▸ WORK INSTRUCTIONS: Which lines below mention "frequency"? Pick each one out.

▸ TASK INPUTS:
| 55 | 7.20 | 0.1184 | 0.3343 | 0.6655 | 0.0000 | 0.476 |
| 56 | 7.30 | 0.0684 | 0.2016 | 0.4034 | 0.0000 | 0.790 |
| 57 | 7.40 | 0.0621 | 0.1704 | 0.3384 | 0.0000 | 0.934 |
| 58 | 7.50 | 0.0565 | 0.1555 | 0.3088 | 0.0000 | 1.02 |
| 59 | 7.55 | 0.1015 | 0.2710 | 0.5360 | 0.0000 | 0.587 |
| 60 | 7.58 | 0.1324 | 0.3447 | 0.6795 | 0.0000 | 0.462 |
| 61 | 7.74 | 0.0770 | 0.2054 | 0.4063 | 0.0000 | 0.775 |
| 62 | 7.91 | 0.1563 | 0.4206 | 0.8328 | 0.0000 | 0.378 |
| 63 | 7.99 | 0.0530 | 0.1444 | 0.2868 | 0.0000 | 1.10 |
| 64 | 8.38 | 0.1099 | 0.2944 | 0.5819 | 0.0000 | 0.541 |
| 65 | 8.44 | 0.1625 | 0.4668 | 0.9315 | 0.0000 | 0.341 |
| 66 | 8.56 | 0.0608 | 0.1605 | 0.3167 | 0.0000 | 0.992 |
| 67 | 8.68 | 0.1476 | 0.4167 | 0.8297 | 0.0000 | 0.382 |
| 68 | 8.77 | 0.1241 | 0.3363 | 0.6665 | 0.0000 | 0.473 |
| 69 | 8.85 | 0.1213 | 0.3403 | 0.6780 | 0.0000 | 0.468 |
| 70 | 8.90 | 0.1731 | 0.5046 | 1.0079 | 0.0000 | 0.315 |
| 71 | 9.08 | 0.2064 | 0.5390 | 1.0623 | 0.0000 | 0.295 |
| 72 | 9.30 | 0.2332 | 0.6098 | 1.2017 | 0.0000 | 0.261 |
| 73 | 9.32 | 0.1984 | 0.5394 | 1.0685 | 0.0000 | 0.295 |
| 74 | 9.35 | 0.2494 | 0.6587 | 1.2993 | 0.0000 | 0.242 |
| 75 | 9.82 | 0.2410 | 0.6004 | 1.1755 | 0.0000 | 0.265 |
| 76 | 9.83 | 0.2435 | 0.6018 | 1.1770 | 0.0000 | 0.264 |
| 77 | 10.28 | 0.1915 | 0.4663 | 0.9108 | 0.0000 | 0.341 |
| 78 | 10.40 | 0.1877 | 0.4502 | 0.8775 | 0.0000 | 0.354 |
| 79 | 16.89 | 0.0244 | 0.0783 | 0.1591 | 0.0000 | 2.03 |
| 80 | 16.90 | 0.0382 | 0.1059 | 0.2114 | 0.0000 | 1.50 |
| 81 | 17.03 | 0.0244 | 0.0754 | 0.1528 | 0.0000 | 2.11 |
| 82 | 17.66 | 0.0208 | 0.0533 | 0.1044 | 0.0000 | 2.99 |
| 83 | 17.70 | 0.0253 | 0.0612 | 0.1189 | 0.0000 | 2.60 |
| 84 | 17.78 | 0.0243 | 0.0670 | 0.1326 | 0.0000 | 2.38 |
| 85 | 17.93 | 0.0299 | 0.0762 | 0.1490 | 0.0000 | 2.09 |
| 86 | 18.13 | 0.0161 | 0.0417 | 0.0816 | 0.0000 | 3.81 |
| 87 | 18.17 | 0.0296 | 0.0718 | 0.1389 | 0.0000 | 2.22 |
| 88 | 18.24 | 0.0234 | 0.0608 | 0.1189 | 0.0000 | 2.62 |
| 89 | 18.31 | 0.0290 | 0.0723 | 0.1405 | 0.0000 | 2.20 |
| 90 | 18.69 | 0.0345 | 0.0877 | 0.1708 | 0.0000 | 1.81 |

Over the whole mesh at 300 K, with the branches numbered by frequency and the means weighted by heat capacity:

| Branch | Mean THz | Heat capacity (kJ/(m³ K)) | Mean speed (km/s) | Mean width (THz) | Particle conductivity (mW/(m K)) |
| --- | --- | --- | --- | --- | --- |
| 1 | 0.66 | 27.0 | 1.517 | 0.2010 | 81.0 |
| 2 | 0.86 | 27.8 | 1.112 | 0.1640 | 46.9 |
| 3 | 1.00 | 27.8 | 0.958 | 0.1465 | 32.7 |
| 4 | 1.10 | 27.9 | 0.843 | 0.1523 | 16.1 |
| 5 | 1.24 | 27.9 | 0.764 | 0.2090 | 10.7 |
| 6 | 1.34 | 27.9 | 0.616 | 0.2358 | 4.9 |
| 7 | 1.45 | 27.9 | 0.658 | 0.2427 | 4.0 |
| 8 | 1.55 | 27.8 | 0.674 | 0.2358 | 4.6 |
| 9 | 1.63 | 27.8 | 0.598 | 0.2266 | 3.2 |
| 10 | 1.72 | 27.8 | 0.702 | 0.2435 | 4.5 |
| 11 | 1.80 | 27.8 | 0.712 | 0.2364 | 5.2 |
| 12 | 1.89 | 27.8 | 0.707 | 0.2611 | 4.0 |
| 13 | 1.97 | 27.8 | 0.616 | 0.2743 | 2.9 |
| 14 | 2.05 | 27.7 | 0.542 | 0.2849 | 2.1 |
| 15 | 2.13 | 27.7 | 0.564 | 0.2872 | 2.2 |
| 16 | 2.21 | 27.7 | 0.555 | 0.2892 | 2.1 |
| 17 | 2.29 | 27.7 | 0.521 | 0.3097 | 1.9 |
| 18 | 2.38 | 27.7 | 0.529 | 0.3331 | 1.9 |
| 19 | 2.47 | 27.6 | 0.534 | 0.3510 | 1.9 |
| 20 | 2.56 | 27.6 | 0.716 | 0.3483 | 3.0 |
| 21 | 2.68 | 27.6 | 0.721 | 0.3599 | 2.8 |
| 22 | 2.78 | 27.5 | 0.726 | 0.4243 | 2.7 |
| 23 | 2.88 | 27.5 | 0.636 | 0.4426 | 1.9 |
| 24 | 2.98 | 27.5 | 0.660 | 0.5416 | 1.6 |
| 25 | 3.09 | 27.4 | 0.597 | 0.5613 | 1.4 |
| 26 | 3.25 | 27.4 | 0.645 | 0.4668 | 1.8 |
| 27 | 3.37 | 27.3 | 0.780 | 0.4552 | 2.7 |
| 28 | 3.56 | 27.2 | 0.826 | 0.4794 | 3.0 |
| 29 | 3.68 | 27.2 | 0.744 | 0.4584 | 2.5 |
| 30 | 3.91 | 27.1 | 0.629 | 0.4612 | 1.9 |
| 31 | 4.07 | 27.0 | 0.695 | 0.5004 | 2.1 |
| 32 | 4.18 | 27.0 | 0.492 | 0.5259 | 0.9 |
| 33 | 4.26 | 26.9 | 0.550 | 0.5043 | 1.3 |
| 34 | 4.36 | 26.9 | 0.530 | 0.5067 | 1.0 |
| 35 | 4.44 | 26.8 | 0.509 | 0.4954 | 1.0 |
| 36 | 4.52 | 26.8 | 0.420 | 0.5099 | 0.7 |
| 37 | 4.61 | 26.8 | 0.668 | 0.4993 | 1.7 |
| 38 | 4.71 | 26.7 | 0.598 | 0.5025 | 1.4 |
| 39 | 4.79 | 26.7 | 0.517 | 0.5004 | 1.0 |
| 40 | 4.88 | 26.6 | 0.553 | 0.5105 | 1.1 |
| 41 | 4.97 | 26.6 | 0.499 | 0.5573 | 0.8 |
| 42 | 5.07 | 26.5 | 0.521 | 0.5644 | 1.0 |
| 43 | 5.20 | 26.4 | 0.569 | 0.5758 | 1.0 |
| 44 | 5.29 | 26.4 | 0.498 | 0.5758 | 0.8 |
| 45 | 5.42 | 26.3 | 0.699 | 0.6340 | 1.3 |
| 46 | 5.62 | 26.2 | 0.507 | 0.6978 | 0.7 |
| 47 | 5.82 | 26.0 | 0.527 | 0.7186 | 0.8 |
| 48 | 6.11 | 25.9 | 0.967 | 0.6873 | 3.1 |
| 49 | 6.48 | 25.6 | 0.803 | 0.4563 | 2.3 |
| 50 | 6.62 | 25.5 | 0.503 | 0.3533 | 1.4 |
| 51 | 6.75 | 25.4 | 0.490 | 0.3392 | 1.3 |
| 52 | 6.87 | 25.3 | 0.588 | 0.4467 | 1.3 |
| 53 | 6.95 | 25.3 | 0.501 | 0.4061 | 1.1 |
| 54 | 7.04 | 25.2 | 0.525 | 0.4202 | 1.4 |
| 55 | 7.22 | 25.1 | 0.166 | 0.2539 | 0.2 |
| 56 | 7.31 | 25.0 | 0.227 | 0.2675 | 0.3 |
| 57 | 7.42 | 24.9 | 0.114 | 0.2186 | 0.1 |
| 58 | 7.51 | 24.9 | 0.144 | 0.2441 | 0.1 |
| 59 | 7.61 | 24.8 | 0.146 | 0.2156 | 0.2 |
| 60 | 7.68 | 24.7 | 0.232 | 0.2055 | 0.5 |
| 61 | 7.87 | 24.6 | 0.336 | 0.2557 | 0.7 |
| 62 | 8.01 | 24.5 | 0.209 | 0.3259 | 0.2 |
| 63 | 8.24 | 24.3 | 0.362 | 0.2473 | 1.2 |
| 64 | 8.39 | 24.1 | 0.152 | 0.3030 | 0.1 |
| 65 | 8.50 | 24.0 | 0.298 | 0.3599 | 0.4 |
| 66 | 8.58 | 24.0 | 0.353 | 0.3465 | 0.6 |
| 67 | 8.67 | 23.9 | 0.261 | 0.3714 | 0.3 |
| 68 | 8.76 | 23.8 | 0.265 | 0.3379 | 0.4 |
| 69 | 8.81 | 23.8 | 0.319 | 0.3342 | 0.5 |
| 70 | 8.89 | 23.7 | 0.432 | 0.3978 | 0.7 |
| 71 | 9.02 | 23.6 | 0.490 | 0.4460 | 0.8 |
| 72 | 9.13 | 23.5 | 0.499 | 0.5015 | 0.8 |
| 73 | 9.71 | 23.0 | 0.825 | 0.5210 | 2.1 |
| 74 | 9.85 | 22.8 | 0.805 | 0.5485 | 2.0 |
| 75 | 10.03 | 22.7 | 0.528 | 0.5186 | 0.8 |
| 76 | 10.12 | 22.6 | 0.529 | 0.5182 | 1.2 |
| 77 | 10.28 | 22.4 | 0.735 | 0.4736 | 2.3 |
| 78 | 10.45 | 22.3 | 0.610 | 0.4641 | 1.4 |
| 79 | 16.90 | 15.7 | 0.079 | 0.0920 | 0.1 |
| 80 | 16.92 | 15.7 | 0.074 | 0.0916 | 0.1 |
| 81 | 17.07 | 15.6 | 0.114 | 0.0884 | 0.1 |
| 82 | 17.64 | 15.0 | 0.126 | 0.0681 | 0.2 |
| 83 | 17.74 | 14.9 | 0.212 | 0.0574 | 0.8 |
| 84 | 17.86 | 14.8 | 0.217 | 0.0708 | 0.7 |
| 85 | 17.96 | 14.7 | 0.375 | 0.0594 | 2.2 |
| 86 | 18.10 | 14.5 | 0.268 | 0.0597 | 1.2 |
| 87 | 18.19 | 14.4 | 0.374 | 0.0648 | 2.4 |
| 88 | 18.30 | 14.3 | 0.539 | 0.0681 | 4.5 |
| 89 | 18.46 | 14.2 | 0.654 | 0.0709 | 5.5 |
| 90 | 18.69 | 14.0 | 0.807 | 0.0892 | 6.7 |

The heat capacity comes to 2.21 MJ/(m³ K), and the last column to 0.331 W/(m K). The mean mode moves at 0.55 km/s and has a width of 0.37 THz, against a mean spacing between branches of 19.22/90 = 0.21 THz. Weighted by the particle conductivity, the median speed is 1.72 km/s, the median lifetime 1.5 ps and the median mean free path 2.5 nm.

The lifetimes at 300 K of 2,500 modes of S19, picked at random from the mesh's distinct wave vectors. Modes below the dashed line overlap their neighbours, as do some above it where branches crowd. Below the solid line a mode would hardly oscillate, and 1 of those drawn lies there.

#### The conductivity

Conductivities are in W/(m K). x, y and z are the Cartesian axes in which the conventional cell's unit vectors are a = (1.000, 0.000, −0.001), b = (0.024, 1.000, 0.000), c = (0.173, 0.068, 0.983).

| T (K) | xx | yy | zz | yz | xz | xy | Mean as particles | Mean between branches | Mean in total | Width ÷ frequency, capped at 100%, mean by heat capacity |
| --- | --- | --- | --- | --- | --- | --- | --- | --- | --- | --- |
| 50 | 1.838 | 2.337 | 1.679 | −0.108 | 0.255 | 0.015 | 1.816 | 0.135 | 1.951 | 2.0% |
| 100 | 1.232 | 1.234 | 1.040 | −0.050 | 0.130 | −0.015 | 0.884 | 0.285 | 1.169 | 3.9% |
| 150 | 1.059 | 0.951 | 0.887 | −0.034 | 0.094 | −0.021 | 0.606 | 0.359 | 0.966 | 5.4% |
| 200 | 0.970 | 0.826 | 0.815 | −0.027 | 0.078 | −0.023 | 0.470 | 0.400 | 0.870 | 6.8% |
| 300 | 0.869 | 0.709 | 0.739 | −0.020 | 0.061 | −0.024 | 0.331 | 0.442 | 0.772 | 9.6% |
| 400 | 0.808 | 0.654 | 0.693 | −0.017 | 0.054 | −0.023 | 0.255 | 0.463 | 0.719 | 12.4% |
| 500 | 0.767 | 0.624 | 0.661 | −0.015 | 0.049 | −0.022 | 0.208 | 0.476 | 0.684 | 15.3% |
| 600 | 0.737 | 0.606 | 0.636 | −0.014 | 0.045 | −0.021 | 0.175 | 0.485 | 0.660 | 18.1% |
| 750 | 0.705 | 0.589 | 0.608 | −0.013 | 0.042 | −0.019 | 0.141 | 0.493 | 0.634 | 22.4% |
| 900 | 0.681 | 0.580 | 0.586 | −0.012 | 0.040 | −0.018 | 0.118 | 0.497 | 0.616 | 26.7% |

At 300 K the principal values are 0.698, 0.721 and 0.898, and the terms between branches give 57% of the mean. From 300 to 600 K the mean goes as T to the power −0.23, where particles with a classical heat capacity would give −1. The value at 50 K hangs on few modes, and is the least sure.

With the heat capacity C, the mean conductivity gives the diffusivity κ/C, which sets how fast a change of temperature spreads, and the effusivity √(κC), which sets how much heat a surface takes up.

| T (K) | κ (W/(m K)) | C (MJ/(m³ K)) | Diffusivity (mm²/s) | Effusivity (W √s/(m² K)) |
| --- | --- | --- | --- | --- |
| 100 | 1.17 | 1.35 | 0.866 | 1260 |
| 300 | 0.772 | 2.21 | 0.349 | 1310 |
| 600 | 0.660 | 2.43 | 0.272 | 1270 |

The lattice's thermal conductivity of S19, from the first run (on a mesh, with Lorentzian lines), as the mean over directions with its two parts (left), and in total along the conventional cell's axes (right).

#### Which phonons carry it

▸ WRITTEN RESPONSE:
Over the whole mesh at 300 K, with the branches numbered by frequency and the means weighted by heat capacity:
| T (K) | xx | yy | zz | yz | xz | xy | Mean as particles | Mean between branches | Mean in total | Width ÷ frequency, capped at 100%, mean by heat capacity |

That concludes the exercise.